--- EXERCISE PROMPT ---
Give back all of the data exactly.

--- PROVIDED DATA ---

Relaxed crystal structures

CeRh (Cmcm), relaxed in PBE:
{"group": "Cmcm", "cell": {"a": 3.853, "b": 11.36, "c": 4.013}, "sites": [["Ce", "4c", 0, 0.1366, 0.25], ["Rh", "4c", 0, 0.4029, 0.25]]}

CeRh2 (Fd-3m), relaxed in PBE:
{"group": "Fd-3m", "origin": 2, "cell": {"a": 7.567}, "sites": [["Ce", "8a", 0.125, 0.125, 0.125], ["Rh", "16d", 0.5, 0.5, 0.5]]}

CeRh2Si2 (I4/mmm), relaxed in PBE:
{"group": "I4/mmm", "cell": {"a": 4.091, "c": 10.125}, "sites": [["Ce", "2a", 0, 0, 0], ["Rh", "4d", 0, 0.5, 0.25], ["Si", "4e", 0, 0, 0.3778]]}

Ce4Rh3 (I-43d), relaxed in PBE:
{"group": "I-43d", "cell": {"a": 8.706}, "sites": [["Ce", "16c", 0.0563, 0.0563, 0.0563], ["Rh", "12a", 0.375, 0, 0.25]]}

BaCe2Rh6 (P-3m1), relaxed in PBE:
{"group": "P-3m1", "cell": {"a": 5.42, "c": 13.372}, "sites": [["Ba", "2d", "1/3", "2/3", 0.038], ["Ce", "2d", "1/3", "2/3", 0.2895], ["Ce", "2c", 0, 0, 0.3769], ["Rh", "1a", 0, 0, 0], ["Rh", "2d", "1/3", "2/3", 0.6601], ["Rh", "3f", 0.5, 0, 0.5], ["Rh", "6i", 0.8363, 0.1637, 0.1826]]}

Ba2Ce4Rh11 (P-3m1), relaxed in PBE:
{"group": "P-3m1", "cell": {"a": 5.373, "c": 13.791}, "sites": [["Ba", "2d", "1/3", "2/3", 0.0502], ["Ce", "2d", "1/3", "2/3", 0.2971], ["Ce", "2c", 0, 0, 0.3848], ["Rh", "2d", "1/3", "2/3", 0.658], ["Rh", "3f", 0.5, 0, 0.5], ["Rh", "6i", 0.8361, 0.1639, 0.1903]]}

Ba2Ce4Rh11 (R-3m), no spin, relaxed in PBE:
{"group": "R-3m", "cell": {"a": 5.366, "c": 42.29}, "sites": [["Ba", "6c", 0, 0, 0.1872], ["Ce", "6c", 0, 0, 0.2674], ["Ce", "6c", 0, 0, 0.0378], ["Rh", "6c", 0, 0, 0.3849], ["Rh", "9e", 0.5, 0, 0], ["Rh", "18h", 0.1641, 0.8359, 0.1011]]}

Sr2Ce4Rh11 (P-3m1), relaxed in PBE:
{"group": "P-3m1", "cell": {"a": 5.372, "c": 13.387}, "sites": [["Sr", "2d", "1/3", "2/3", 0.044], ["Ce", "2d", "1/3", "2/3", 0.2947], ["Ce", "2c", 0, 0, 0.382], ["Rh", "2d", "1/3", "2/3", 0.6638], ["Rh", "3f", 0.5, 0, 0.5], ["Rh", "6i", 0.8365, 0.1635, 0.1805]]}

CeRh3B2 (P6/mmm), relaxed in PBE:
{"group": "P6/mmm", "cell": {"a": 5.484, "c": 3.099}, "sites": [["Ce", "1a", 0, 0, 0], ["B", "2c", "1/3", "2/3", 0], ["Rh", "3g", 0.5, 0, 0.5]]}

BaCe2Rh6 (R-3m), relaxed in PBE:
{"group": "R-3m", "cell": {"a": 5.403, "c": 40.509}, "sites": [["Ba", "6c", 0, 0, 0.3192], ["Ce", "6c", 0, 0, 0.2365], ["Ce", "6c", 0, 0, 0.4613], ["Rh", "3a", 0, 0, 0], ["Rh", "6c", 0, 0, 0.1131], ["Rh", "9d", 0.5, 0, 0.5], ["Rh", "18h", 0.1672, 0.8328, 0.0609]]}

BaCe4Rh5 (Cmcm), relaxed in PBE:
{"group": "Cmcm", "cell": {"a": 3.948, "b": 52.74, "c": 4.606}, "sites": [["Ce", "4c", 0, 0.0264, 0.25], ["Rh", "4c", 0.5, 0.018, 0.75], ["Ce", "4c", 0.5, 0.0666, 0.75], ["Rh", "4c", 0, 0.0745, 0.25], ["Rh", "4c", 0, 0.1099, 0.75], ["Ce", "4c", 0.5, 0.1194, 0.25], ["Ce", "4c", 0, 0.1596, 0.75], ["Rh", "4c", 0.5, 0.1648, 0.25], ["Rh", "4c", 0.5, 0.1948, 0.75], ["Ba", "4c", 0, 0.2198, 0.25]]}

BaCe4Rh5 (P21/m), no spin, relaxed in PBE:
{"group": "P2_1/m", "cell": {"a": 3.98, "b": 4.621, "c": 26.16, "beta": 93.38}, "sites": [["Ba", "2e", 0.2269, 0.25, 0.4407], ["Ce", "2e", 0.0214, 0.25, 0.0531], ["Ce", "2e", 0.4479, 0.25, 0.8669], ["Ce", "2e", 0.5923, 0.25, 0.2392], ["Ce", "2e", 0.883, 0.25, 0.6807], ["Rh", "2e", 0.0575, 0.25, 0.1492], ["Rh", "2e", 0.2689, 0.25, 0.6093], ["Rh", "2e", 0.4852, 0.25, 0.9639], ["Rh", "2e", 0.6297, 0.25, 0.3304], ["Rh", "2e", 0.9086, 0.25, 0.7796]]}

SrCe4Rh5 (Cmcm), relaxed in PBE:
{"group": "Cmcm", "cell": {"a": 3.907, "b": 50.928, "c": 4.625}, "sites": [["Ce", "4c", 0, 0.0273, 0.25], ["Rh", "4c", 0.5, 0.0188, 0.75], ["Ce", "4c", 0.5, 0.0693, 0.75], ["Rh", "4c", 0, 0.0774, 0.25], ["Rh", "4c", 0, 0.1143, 0.75], ["Ce", "4c", 0.5, 0.124, 0.25], ["Ce", "4c", 0, 0.1661, 0.75], ["Rh", "4c", 0.5, 0.1713, 0.25], ["Rh", "4c", 0.5, 0.2031, 0.75], ["Sr", "4c", 0, 0.2249, 0.25]]}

--- WRITTEN SOLUTION ---
Relaxed crystal structures

CeRh (Cmcm), relaxed in PBE:
{"group": "Cmcm", "cell": {"a": 3.853, "b": 11.36, "c": 4.013}, "sites": [["Ce", "4c", 0, 0.1366, 0.25], ["Rh", "4c", 0, 0.4029, 0.25]]}

CeRh2 (Fd-3m), relaxed in PBE:
{"group": "Fd-3m", "origin": 2, "cell": {"a": 7.567}, "sites": [["Ce", "8a", 0.125, 0.125, 0.125], ["Rh", "16d", 0.5, 0.5, 0.5]]}

CeRh2Si2 (I4/mmm), relaxed in PBE:
{"group": "I4/mmm", "cell": {"a": 4.091, "c": 10.125}, "sites": [["Ce", "2a", 0, 0, 0], ["Rh", "4d", 0, 0.5, 0.25], ["Si", "4e", 0, 0, 0.3778]]}

Ce4Rh3 (I-43d), relaxed in PBE:
{"group": "I-43d", "cell": {"a": 8.706}, "sites": [["Ce", "16c", 0.0563, 0.0563, 0.0563], ["Rh", "12a", 0.375, 0, 0.25]]}

BaCe2Rh6 (P-3m1), relaxed in PBE:
{"group": "P-3m1", "cell": {"a": 5.42, "c": 13.372}, "sites": [["Ba", "2d", "1/3", "2/3", 0.038], ["Ce", "2d", "1/3", "2/3", 0.2895], ["Ce", "2c", 0, 0, 0.3769], ["Rh", "1a", 0, 0, 0], ["Rh", "2d", "1/3", "2/3", 0.6601], ["Rh", "3f", 0.5, 0, 0.5], ["Rh", "6i", 0.8363, 0.1637, 0.1826]]}

Ba2Ce4Rh11 (P-3m1), relaxed in PBE:
{"group": "P-3m1", "cell": {"a": 5.373, "c": 13.791}, "sites": [["Ba", "2d", "1/3", "2/3", 0.0502], ["Ce", "2d", "1/3", "2/3", 0.2971], ["Ce", "2c", 0, 0, 0.3848], ["Rh", "2d", "1/3", "2/3", 0.658], ["Rh", "3f", 0.5, 0, 0.5], ["Rh", "6i", 0.8361, 0.1639, 0.1903]]}

Ba2Ce4Rh11 (R-3m), no spin, relaxed in PBE:
{"group": "R-3m", "cell": {"a": 5.366, "c": 42.29}, "sites": [["Ba", "6c", 0, 0, 0.1872], ["Ce", "6c", 0, 0, 0.2674], ["Ce", "6c", 0, 0, 0.0378], ["Rh", "6c", 0, 0, 0.3849], ["Rh", "9e", 0.5, 0, 0], ["Rh", "18h", 0.1641, 0.8359, 0.1011]]}

Sr2Ce4Rh11 (P-3m1), relaxed in PBE:
{"group": "P-3m1", "cell": {"a": 5.372, "c": 13.387}, "sites": [["Sr", "2d", "1/3", "2/3", 0.044], ["Ce", "2d", "1/3", "2/3", 0.2947], ["Ce", "2c", 0, 0, 0.382], ["Rh", "2d", "1/3", "2/3", 0.6638], ["Rh", "3f", 0.5, 0, 0.5], ["Rh", "6i", 0.8365, 0.1635, 0.1805]]}

CeRh3B2 (P6/mmm), relaxed in PBE:
{"group": "P6/mmm", "cell": {"a": 5.484, "c": 3.099}, "sites": [["Ce", "1a", 0, 0, 0], ["B", "2c", "1/3", "2/3", 0], ["Rh", "3g", 0.5, 0, 0.5]]}

BaCe2Rh6 (R-3m), relaxed in PBE:
{"group": "R-3m", "cell": {"a": 5.403, "c": 40.509}, "sites": [["Ba", "6c", 0, 0, 0.3192], ["Ce", "6c", 0, 0, 0.2365], ["Ce", "6c", 0, 0, 0.4613], ["Rh", "3a", 0, 0, 0], ["Rh", "6c", 0, 0, 0.1131], ["Rh", "9d", 0.5, 0, 0.5], ["Rh", "18h", 0.1672, 0.8328, 0.0609]]}

BaCe4Rh5 (Cmcm), relaxed in PBE:
{"group": "Cmcm", "cell": {"a": 3.948, "b": 52.74, "c": 4.606}, "sites": [["Ce", "4c", 0, 0.0264, 0.25], ["Rh", "4c", 0.5, 0.018, 0.75], ["Ce", "4c", 0.5, 0.0666, 0.75], ["Rh", "4c", 0, 0.0745, 0.25], ["Rh", "4c", 0, 0.1099, 0.75], ["Ce", "4c", 0.5, 0.1194, 0.25], ["Ce", "4c", 0, 0.1596, 0.75], ["Rh", "4c", 0.5, 0.1648, 0.25], ["Rh", "4c", 0.5, 0.1948, 0.75], ["Ba", "4c", 0, 0.2198, 0.25]]}

BaCe4Rh5 (P21/m), no spin, relaxed in PBE:
{"group": "P2_1/m", "cell": {"a": 3.98, "b": 4.621, "c": 26.16, "beta": 93.38}, "sites": [["Ba", "2e", 0.2269, 0.25, 0.4407], ["Ce", "2e", 0.0214, 0.25, 0.0531], ["Ce", "2e", 0.4479, 0.25, 0.8669], ["Ce", "2e", 0.5923, 0.25, 0.2392], ["Ce", "2e", 0.883, 0.25, 0.6807], ["Rh", "2e", 0.0575, 0.25, 0.1492], ["Rh", "2e", 0.2689, 0.25, 0.6093], ["Rh", "2e", 0.4852, 0.25, 0.9639], ["Rh", "2e", 0.6297, 0.25, 0.3304], ["Rh", "2e", 0.9086, 0.25, 0.7796]]}

SrCe4Rh5 (Cmcm), relaxed in PBE:
{"group": "Cmcm", "cell": {"a": 3.907, "b": 50.928, "c": 4.625}, "sites": [["Ce", "4c", 0, 0.0273, 0.25], ["Rh", "4c", 0.5, 0.0188, 0.75], ["Ce", "4c", 0.5, 0.0693, 0.75], ["Rh", "4c", 0, 0.0774, 0.25], ["Rh", "4c", 0, 0.1143, 0.75], ["Ce", "4c", 0.5, 0.124, 0.25], ["Ce", "4c", 0, 0.1661, 0.75], ["Rh", "4c", 0.5, 0.1713, 0.25], ["Rh", "4c", 0.5, 0.2031, 0.75], ["Sr", "4c", 0, 0.2249, 0.25]]}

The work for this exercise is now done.